EXERCISE DETAILS:
Transcribe the data below verbatim from the line with "O 10.146 11.464 8.449" to the line with "In 7.533 5.387 11.115". Include both of those lines.

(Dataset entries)
Relaxed structures from a DFT study of one added water molecule (whole or as two hydroxyls) in amorphous In-Ga-Zn oxide (In:Ga:Zn = 2:1:3)

They can include metastable forms and reference structures, such as a clean host or a free molecule. Learned potentials proposed many of the starting structures, and made any amorphous part.

A periodic cell (Ga12H2In24O91Zn36), relaxed in r2SCAN:
165
Lattice="12.5601 0 0 0 12.5601 0 0 0 12.5601" pbc="T T T"
O 3.15 0.609 0.06
O 0.035 1.345 0.177
In 8.771 2.692 0.336
Zn 10.916 5.227 0.333
H 5.284 7.417 0.344
O 0.95 11.064 0.336
In 9.218 9.761 0.447
O 5.594 2.246 0.503
O 8.998 4.912 0.497
O 4.415 7.109 0.627
Ga 6.126 0.498 0.678
Zn 3.098 8.474 0.932
O 7.868 0.775 1.04
In 3.494 2.55 1.073
O 10.292 11.647 1.07
Zn 12.342 7.877 1.157
O 7.119 9.922 1.154
O 6.905 6.537 1.324
In 3.077 11.366 1.284
O 10.343 1.72 1.366
O 1.354 3.265 1.448
O 3.65 4.715 1.629
O 11.973 6.024 1.654
In 1.599 5.402 1.843
Zn 12.18 11.21 1.802
O 5.255 11.924 1.827
O 1.655 7.559 1.884
Ga 9.189 0.252 2.204
Ga 7.88 5.192 2.182
Zn 7.473 8.159 2.236
In 12.387 2.086 2.259
O 8.047 3.323 2.32
Zn 4.999 5.998 2.26
O 9.338 8.811 2.302
O 12.254 9.359 2.482
O 3.391 9.594 2.678
Ga 6.461 10.819 2.824
O 2.605 12.557 2.857
O 12.278 0.138 2.999
O 4.416 2.292 3.035
Zn 6.237 3.03 3.137
O 9.052 6.112 3.214
Zn 10.969 5.661 3.271
O 8.096 11.588 3.312
O 11.406 3.698 3.431
Zn 4.344 0.39 3.499
O 6.278 4.981 3.475
Ga 10.737 8.888 3.469
In 1.553 9.043 3.549
Zn 9.505 3.062 3.74
O 6.497 9.145 3.71
O 9.482 1.079 3.88
Zn 3.005 3.286 3.969
O 1.768 4.879 3.951
O 4.29 6.847 3.985
Zn 4.581 8.812 4.067
O 1.338 2.156 4.16
O 11.134 7.319 4.341
Zn 10.885 12.378 4.324
O 5.61 11.864 4.402
O 10.63 10.425 4.51
In 1.346 0.045 4.552
Zn 8.74 10.282 4.743
O 7.055 2.421 4.821
O 1.07 10.578 4.773
Zn 2.617 6.298 4.882
In 7.421 0.343 5.081
In 0.28 3.689 5.096
In 8.709 6.453 5.204
O 9.295 4.312 5.337
In 5.394 5.571 5.308
O 1.682 7.915 5.351
O 4.095 3.701 5.646
O 8.776 8.547 5.685
Zn 12.381 7.428 5.809
O 11.993 12.457 5.905
O 2.943 0.205 5.986
O 4.648 9.345 6.005
Zn 12.165 10.489 6.02
O 6.809 6.809 6.132
Zn 5.662 2.691 6.201
O 12.426 5.527 6.245
O 7.623 11.03 6.176
Zn 4.769 11.765 6.193
Zn 8.348 2.866 6.285
In 6.737 8.979 6.309
O 11.512 2.783 6.489
O 8.821 0.984 6.621
Zn 2.98 2.092 6.602
O 5.886 0.906 6.699
Zn 10.708 1.047 6.729
O 3.361 6.29 6.787
O 1.512 3.344 6.928
O 11.664 8.851 6.952
In 10.623 4.577 7.093
In 3.029 8.484 7.144
O 6.101 4.428 7.286
O 9.434 6.312 7.25
Zn 9.848 8.284 7.324
Zn 4.283 4.724 7.74
In 1.416 5.346 7.748
O 1.767 10.074 7.693
Zn 8.303 11.923 7.758
O 8.801 3.594 8.063
In 2.508 12.023 8.131
O 4.674 11.566 8.188
In 7.767 5.453 8.332
O 7.103 9.355 8.349
O 0.55 0.234 8.433
O 3.337 1.465 8.371
In 0.239 2.378 8.365
Zn 0.36 8.989 8.456
O 10.154 11.396 8.45
Zn 5.539 0.82 8.594
O 1.175 7.194 8.688
O 10.81 1.543 8.832
O 11.997 4.431 8.807
O 2.942 4.524 9.017
Zn 5.417 10.047 9.001
O 3.875 8.778 9.104
O 7.554 0.422 9.207
Ga 11.513 12.426 9.227
O 9.475 8.458 9.256
In 8.863 2.071 9.535
O 6.787 6.727 9.676
Ga 10.109 10.123 9.745
Zn 3.162 2.705 9.856
H 3.318 5.611 9.925
O 11.904 9.686 9.922
Ga 7.639 8.47 9.965
O 9.186 5.46 10.1
Zn 4.96 7.444 10.067
O 5.106 1.877 10.22
Ga 10.932 4.896 10.241
O 1.17 2.161 10.276
O 2.725 11.72 10.307
O 3.451 6.38 10.6
Zn 3.011 9.767 10.613
O 6.011 9.069 10.741
In 1.26 6.848 10.759
Zn 4.293 0.219 11.008
O 11.687 6.423 11.036
Zn 10.271 7.635 10.967
O 11.824 12.015 11.023
Zn 7.935 12.251 10.995
O 7.746 3.056 11.079
O 8.903 10.562 11.066
O 9.449 1.039 11.362
Ga 5.907 3.052 11.387
In 1.31 0.275 11.459
O 1.509 8.773 11.464
Ga 0.041 9.952 11.639
O 3.176 3.369 11.72
O 11.303 3.761 11.669
O 5.779 4.856 11.653
In 7.646 5.864 11.682
O 8.475 7.884 11.678
O 6.054 12.055 11.662
In 0.874 3.415 11.912
Zn 3.849 5.226 12.198
O 1.443 5.44 12.242
Zn 5.806 10.123 12.326
Ga 10.91 0.553 12.395
O 11.223 8.931 12.44
O 3.844 9.988 12.441

A periodic cell (Ga12H2In24O91Zn36), relaxed in HSE06:
165
Lattice="12.5601 0 0 0 12.5601 0 0 0 12.5601" pbc="T T T"
O 3.139 0.608 0.077
O 0.037 1.343 0.179
In 8.789 2.702 0.333
Zn 10.927 5.252 0.313
O 0.95 11.063 0.333
H 5.326 7.385 0.38
O 5.583 2.233 0.501
O 9.003 4.915 0.486
In 9.23 9.789 0.458
O 4.441 7.101 0.624
Ga 6.136 0.495 0.678
O 7.874 0.788 1.034
Zn 3.135 8.461 0.965
In 3.491 2.557 1.066
O 7.136 9.945 1.143
O 10.299 11.664 1.081
Zn 12.352 7.88 1.165
O 6.922 6.546 1.318
In 3.082 11.361 1.283
O 10.35 1.733 1.353
O 1.349 3.255 1.454
O 3.628 4.714 1.612
O 11.975 6.027 1.661
In 1.589 5.397 1.843
Zn 12.192 11.216 1.808
O 5.267 11.928 1.83
O 1.662 7.552 1.884
Ga 9.188 0.272 2.201
Ga 7.89 5.196 2.169
Zn 4.986 5.976 2.249
Zn 7.478 8.177 2.216
In 12.38 2.091 2.256
O 8.068 3.328 2.305
O 9.348 8.813 2.289
O 12.257 9.357 2.489
O 3.389 9.579 2.688
Ga 6.471 10.832 2.822
O 2.609 12.511 2.871
O 12.298 0.157 2.995
O 4.409 2.298 3.02
Zn 6.256 3.007 3.115
O 9.055 6.091 3.224
Zn 10.975 5.66 3.27
O 8.089 11.614 3.323
O 11.432 3.69 3.441
O 6.276 4.954 3.422
Zn 4.345 0.396 3.477
Ga 10.735 8.889 3.466
In 1.554 9.051 3.544
Zn 9.524 3.067 3.728
O 6.492 9.162 3.686
O 9.509 1.086 3.861
O 1.762 4.883 3.949
Zn 3.008 3.298 3.971
O 4.301 6.812 3.994
Zn 4.593 8.783 4.069
O 1.366 2.153 4.207
O 11.116 7.322 4.347
Zn 10.901 12.379 4.311
O 5.607 11.889 4.411
O 10.618 10.426 4.495
In 1.35 0.041 4.555
O 7.053 2.414 4.817
Zn 8.737 10.295 4.758
O 1.058 10.583 4.756
Zn 2.621 6.298 4.894
In 7.406 0.343 5.088
In 0.293 3.684 5.11
In 8.735 6.463 5.203
O 9.31 4.313 5.339
In 5.448 5.541 5.252
O 1.678 7.926 5.324
O 4.107 3.739 5.645
O 8.779 8.55 5.694
Zn 12.388 7.42 5.798
O 11.99 12.453 5.898
O 2.921 0.2 6.007
O 6.816 6.82 6.03
O 4.658 9.29 6.005
Zn 12.157 10.483 6.005
Zn 5.669 2.718 6.2
O 7.611 11.03 6.183
Zn 4.762 11.831 6.202
Zn 8.372 2.855 6.27
O 12.427 5.52 6.255
In 6.74 8.964 6.296
O 11.519 2.794 6.496
O 8.839 0.97 6.582
Zn 2.938 2.082 6.625
O 5.891 0.938 6.715
Zn 10.728 1.054 6.734
O 3.269 6.32 6.821
O 11.669 8.843 6.95
O 1.499 3.353 6.959
In 10.623 4.577 7.089
In 3.033 8.502 7.133
O 6.105 4.47 7.265
O 9.415 6.296 7.255
Zn 9.853 8.273 7.33
Zn 4.264 4.775 7.685
O 1.772 10.064 7.713
Zn 8.323 11.948 7.745
In 1.404 5.355 7.77
O 8.795 3.571 8.061
In 2.501 12.021 8.149
O 4.665 11.565 8.186
O 7.073 9.297 8.329
O 0.549 0.25 8.428
O 3.34 1.455 8.382
In 0.226 2.39 8.385
In 7.775 5.419 8.35
Zn 0.353 8.973 8.466
O 10.158 11.408 8.466
Zn 5.529 0.823 8.603
O 1.091 7.155 8.748
O 10.81 1.541 8.832
O 11.965 4.428 8.809
O 2.957 4.535 9.003
Zn 5.404 10.023 8.968
O 3.859 8.77 9.106
O 7.568 0.431 9.204
Ga 11.523 12.432 9.233
O 9.462 8.475 9.258
In 8.871 2.068 9.541
O 6.776 6.698 9.666
Zn 3.158 2.726 9.846
Ga 10.099 10.135 9.752
H 3.305 5.613 9.926
Ga 7.621 8.434 9.946
O 11.889 9.693 9.928
O 9.164 5.419 10.099
Zn 4.946 7.441 10.072
O 5.098 1.882 10.231
Ga 10.918 4.893 10.248
O 1.164 2.164 10.284
O 2.716 11.725 10.319
O 3.435 6.37 10.607
Zn 2.999 9.765 10.626
O 6.01 9.061 10.728
In 1.238 6.841 10.792
Zn 4.285 0.231 11.027
Zn 10.27 7.67 10.975
O 11.84 12.026 11.022
Zn 7.943 12.259 10.993
O 7.751 3.02 11.09
O 11.646 6.414 11.074
O 8.926 10.579 11.09
O 9.465 1.042 11.358
Ga 5.92 3.039 11.394
In 1.312 0.279 11.471
O 1.487 8.772 11.454
Ga 0.034 9.959 11.637
O 3.159 3.364 11.726
O 11.311 3.762 11.667
O 5.803 4.84 11.661
In 7.652 5.866 11.684
O 8.46 7.873 11.655
O 6.056 12.061 11.664
In 0.869 3.406 11.921
Zn 3.863 5.211 12.186
O 1.409 5.427 12.247
Zn 5.816 10.124 12.308
Ga 10.915 0.558 12.394
O 11.221 8.944 12.446
O 3.845 9.985 12.456

A periodic cell (Ga12H2In24O91Zn36), relaxed in r2SCAN:
165
Lattice="12.5601 0 0 0 12.5601 0 0 0 12.5601" pbc="T T T"
O 3.113 0.565 0.039
O 12.483 1.406 0.253
O 0.896 11.048 0.306
O 5.641 2.285 0.402
In 8.445 2.664 0.402
Zn 2.889 8.287 0.379
In 9.186 9.78 0.395
O 8.535 4.941 0.472
Zn 10.435 5.194 0.461
Ga 6.033 0.502 0.651
H 6.393 6.811 0.686
In 3.472 2.506 1.021
O 7.759 0.738 1.109
Zn 12.257 7.829 1.055
O 10.227 11.702 1.093
O 7.063 9.946 1.215
In 3.068 11.271 1.273
O 10.19 1.813 1.382
O 1.413 3.25 1.401
O 3.698 4.907 1.41
O 11.831 5.973 1.479
In 1.586 5.403 1.692
O 1.627 7.535 1.674
Zn 12.107 11.201 1.771
O 5.185 11.936 1.82
O 6.537 6.688 1.852
Ga 9.136 0.285 2.243
In 12.369 2.101 2.303
Ga 7.644 5.198 2.304
O 9.316 8.822 2.271
O 7.9 3.333 2.417
Zn 7.454 8.304 2.423
O 12.224 9.311 2.425
Zn 4.831 5.899 2.556
O 3.378 9.572 2.638
O 2.545 12.556 2.792
O 4.352 2.308 2.942
Ga 6.412 10.899 2.865
O 12.224 0.133 2.969
O 9.009 6.071 3.115
Zn 10.962 5.678 3.202
Zn 6.125 3.033 3.356
O 11.385 3.732 3.386
Ga 10.711 8.906 3.439
In 1.539 9.05 3.443
O 8.058 11.632 3.352
Zn 4.261 0.404 3.47
Zn 9.474 3.097 3.724
O 6.155 4.939 3.723
O 1.75 4.903 3.812
O 6.437 9.258 3.842
O 9.451 1.122 3.912
Zn 2.93 3.262 3.938
O 1.246 2.178 4.1
O 4.231 6.908 4.091
Zn 4.493 8.87 4.085
O 11.032 7.305 4.318
Zn 10.857 12.417 4.326
O 5.559 11.951 4.404
In 1.314 0.056 4.514
O 10.637 10.441 4.477
O 1.058 10.589 4.693
Zn 2.496 6.34 4.81
Zn 8.761 10.377 4.773
O 7.04 2.478 4.973
In 7.37 0.405 5.144
In 0.245 3.759 5.069
In 8.796 6.493 5.118
O 1.586 7.947 5.245
O 9.351 4.359 5.33
O 4.095 3.576 5.504
In 5.149 5.575 5.592
O 8.738 8.585 5.612
Zn 12.326 7.461 5.786
O 11.991 12.482 5.875
O 2.898 0.251 5.968
O 4.6 9.38 6.036
Zn 12.2 10.514 5.986
O 6.852 6.726 6.149
O 12.435 5.581 6.232
In 6.703 9.007 6.206
O 7.624 11.104 6.175
Zn 4.667 11.784 6.183
Zn 8.438 2.914 6.297
Zn 5.657 2.781 6.387
Zn 3.031 2.186 6.526
O 11.531 2.823 6.49
O 5.781 0.935 6.715
O 8.842 1.042 6.653
O 3.364 6.323 6.695
Zn 10.747 1.086 6.764
O 1.537 3.473 6.799
O 11.664 8.903 6.929
In 10.672 4.627 7.154
O 9.521 6.401 7.169
In 3.014 8.449 7.208
Zn 9.829 8.389 7.266
O 5.857 4.494 7.465
In 1.586 5.395 7.642
O 1.788 10.09 7.699
Zn 8.37 11.945 7.751
In 7.657 5.665 7.94
O 8.72 3.772 8.068
In 2.386 12.076 8.106
O 7.101 9.395 8.217
O 4.574 11.599 8.203
O 2.73 1.637 8.325
In 0.395 2.383 8.309
O 0.412 0.248 8.416
O 10.146 11.464 8.449
O 1.361 7.314 8.524
Zn 0.337 9.024 8.461
Zn 5.726 0.652 8.591
O 12.088 4.407 8.803
O 10.763 1.688 8.851
Zn 4.608 4.867 8.868
Zn 5.39 10.031 8.898
O 7.61 0.484 9.197
O 9.514 8.582 9.19
O 3.948 8.674 9.16
Ga 11.408 0.006 9.284
O 2.768 4.784 9.299
In 8.832 2.214 9.536
O 6.899 6.809 9.488
Zn 2.957 2.768 9.841
Ga 7.686 8.546 9.833
Ga 10.148 10.21 9.779
O 11.969 9.907 9.887
O 4.934 1.692 10.002
O 9.385 5.644 10.139
Ga 11.126 5.04 10.234
O 2.587 11.715 10.28
O 1.081 2.18 10.405
Zn 5.074 7.601 10.527
Zn 2.979 9.786 10.477
In 1.504 6.76 10.574
O 6.15 9.316 10.63
O 5.465 4.752 10.651
O 11.906 6.642 10.712
Zn 4.193 0.113 10.937
Zn 10.234 7.546 10.872
O 7.523 3.176 11.036
Zn 7.884 12.311 10.992
In 7.533 5.387 11.115
O 9.005 10.767 11.091
O 11.692 12.21 11.068
Ga 5.539 2.953 11.197
O 9.284 1.221 11.417
O 1.497 8.756 11.355
In 1.209 0.266 11.518
O 3.514 7.013 11.52
O 3.543 3.253 11.641
O 8.545 8.138 11.616
Ga 0.051 9.883 11.621
O 6 12.081 11.639
O 11.117 3.926 11.72
In 0.558 3.379 11.979
Zn 3.678 5.161 11.951
H 7.227 7.57 12.02
O 1.47 5.264 12.065
O 6.405 6.958 12.086
Zn 5.809 10.127 12.327
Ga 10.758 0.65 12.432
O 11.2 8.947 12.396
O 3.841 9.928 12.375

A periodic cell (Ga12H2In24O91Zn36), relaxed in HSE06:
165
Lattice="12.5601 0 0 0 12.5601 0 0 0 12.5601" pbc="T T T"
O 3.098 0.561 0.063
O 12.489 1.405 0.278
O 0.883 11.036 0.3
O 5.633 2.274 0.381
In 8.427 2.671 0.409
Zn 10.432 5.149 0.436
H 6.357 6.798 0.431
Zn 2.876 8.295 0.404
O 8.537 4.904 0.467
In 9.213 9.863 0.469
Ga 6.035 0.5 0.65
In 3.485 2.517 1.013
O 7.755 0.75 1.108
Zn 12.243 7.809 1.06
O 10.234 11.737 1.122
O 7.08 9.986 1.215
In 3.084 11.265 1.281
O 10.18 1.839 1.371
O 1.429 3.242 1.413
O 3.7 4.903 1.415
O 11.816 5.955 1.463
In 1.601 5.399 1.686
O 1.605 7.522 1.682
Zn 12.125 11.217 1.781
O 5.189 11.945 1.827
O 6.565 6.678 1.857
Ga 9.131 0.33 2.25
In 12.38 2.111 2.319
Ga 7.651 5.214 2.279
O 9.293 8.83 2.287
O 7.885 3.346 2.417
Zn 7.407 8.309 2.38
O 12.203 9.309 2.416
Zn 4.871 5.915 2.527
O 3.34 9.551 2.625
O 2.544 12.5 2.818
O 4.343 2.307 2.925
Ga 6.416 10.922 2.874
O 12.233 0.15 2.973
O 9.033 6.014 3.133
Zn 10.983 5.674 3.194
Zn 6.126 3.038 3.356
O 11.396 3.721 3.404
Ga 10.699 8.904 3.44
In 1.511 9.053 3.441
O 8.049 11.667 3.364
Zn 4.255 0.412 3.457
Zn 9.463 3.122 3.727
O 6.125 4.925 3.739
O 1.723 4.9 3.804
O 6.413 9.28 3.827
O 9.469 1.142 3.907
Zn 2.917 3.269 3.918
O 1.242 2.169 4.121
O 4.209 6.894 4.067
Zn 4.47 8.852 4.077
O 11.022 7.308 4.316
Zn 10.858 12.42 4.315
O 5.552 11.972 4.416
In 1.305 0.044 4.521
O 10.615 10.441 4.466
O 1.019 10.586 4.683
Zn 2.478 6.347 4.791
Zn 8.743 10.377 4.768
O 7.044 2.462 4.973
In 0.242 3.75 5.084
In 8.807 6.495 5.107
In 7.361 0.403 5.159
O 1.557 7.945 5.215
O 9.338 4.362 5.363
O 4.054 3.559 5.503
In 5.126 5.576 5.555
O 8.727 8.577 5.611
Zn 12.316 7.458 5.786
O 11.974 12.477 5.871
O 2.864 0.243 5.984
O 4.593 9.299 6.039
Zn 12.153 10.507 5.965
O 6.847 6.712 6.095
O 12.428 5.577 6.24
In 6.686 8.988 6.154
O 7.625 11.109 6.178
Zn 4.656 11.858 6.196
Zn 5.633 2.784 6.34
Zn 8.439 2.908 6.315
Zn 2.984 2.184 6.529
O 11.52 2.838 6.499
O 8.85 1.042 6.642
O 5.787 0.952 6.734
O 3.345 6.317 6.682
Zn 10.759 1.098 6.769
O 1.506 3.476 6.824
O 11.65 8.9 6.945
In 10.665 4.633 7.158
O 9.502 6.398 7.176
In 3.03 8.428 7.248
Zn 9.815 8.379 7.285
O 5.831 4.504 7.413
In 1.579 5.4 7.637
O 1.825 10.074 7.747
Zn 8.392 11.968 7.742
In 7.613 5.647 7.855
O 8.706 3.79 8.103
In 2.371 12.079 8.124
O 7.062 9.343 8.154
O 4.564 11.595 8.202
O 2.714 1.629 8.33
In 0.382 2.392 8.328
O 0.396 0.263 8.406
O 1.382 7.311 8.529
Zn 0.341 9.027 8.464
O 10.14 11.469 8.491
Zn 5.726 0.641 8.603
O 12.061 4.401 8.798
Zn 4.591 4.865 8.835
O 10.748 1.693 8.853
Zn 5.371 10.001 8.859
O 7.618 0.487 9.201
O 9.486 8.606 9.237
O 3.961 8.65 9.2
Ga 11.406 0.023 9.294
O 2.752 4.779 9.282
O 6.975 6.762 9.447
In 8.83 2.213 9.544
Ga 7.647 8.513 9.738
Zn 2.942 2.768 9.84
Ga 10.146 10.23 9.826
O 11.96 9.9 9.907
O 4.918 1.672 10.008
Ga 11.179 5.051 10.259
O 9.455 5.697 10.315
O 2.571 11.719 10.295
O 1.077 2.167 10.419
Zn 2.97 9.787 10.487
O 5.458 4.71 10.585
In 1.536 6.757 10.58
Zn 5.095 7.621 10.638
O 6.196 9.322 10.602
O 11.967 6.656 10.688
Zn 10.269 7.548 10.866
Zn 4.176 0.115 10.96
O 7.52 3.165 11.032
Zn 7.895 12.317 10.996
In 7.525 5.349 11.088
O 11.69 12.241 11.073
Ga 5.532 2.939 11.178
O 9.033 10.786 11.152
O 9.284 1.238 11.421
O 1.5 8.75 11.368
In 1.2 0.259 11.541
O 3.542 3.249 11.641
O 3.499 7.012 11.552
Ga 0.048 9.856 11.633
O 6.002 12.084 11.643
O 11.18 3.912 11.714
O 8.556 8.2 11.678
In 0.597 3.367 11.995
Zn 3.697 5.156 11.959
O 6.43 6.881 11.992
H 7.755 7.693 11.998
O 1.483 5.253 12.07
Zn 5.838 10.134 12.305
Ga 10.76 0.684 12.438
O 11.174 8.928 12.385
O 3.859 9.929 12.385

EXPECTED ANSWER:
O 10.146 11.464 8.449
O 1.361 7.314 8.524
Zn 0.337 9.024 8.461
Zn 5.726 0.652 8.591
O 12.088 4.407 8.803
O 10.763 1.688 8.851
Zn 4.608 4.867 8.868
Zn 5.39 10.031 8.898
O 7.61 0.484 9.197
O 9.514 8.582 9.19
O 3.948 8.674 9.16
Ga 11.408 0.006 9.284
O 2.768 4.784 9.299
In 8.832 2.214 9.536
O 6.899 6.809 9.488
Zn 2.957 2.768 9.841
Ga 7.686 8.546 9.833
Ga 10.148 10.21 9.779
O 11.969 9.907 9.887
O 4.934 1.692 10.002
O 9.385 5.644 10.139
Ga 11.126 5.04 10.234
O 2.587 11.715 10.28
O 1.081 2.18 10.405
Zn 5.074 7.601 10.527
Zn 2.979 9.786 10.477
In 1.504 6.76 10.574
O 6.15 9.316 10.63
O 5.465 4.752 10.651
O 11.906 6.642 10.712
Zn 4.193 0.113 10.937
Zn 10.234 7.546 10.872
O 7.523 3.176 11.036
Zn 7.884 12.311 10.992
In 7.533 5.387 11.115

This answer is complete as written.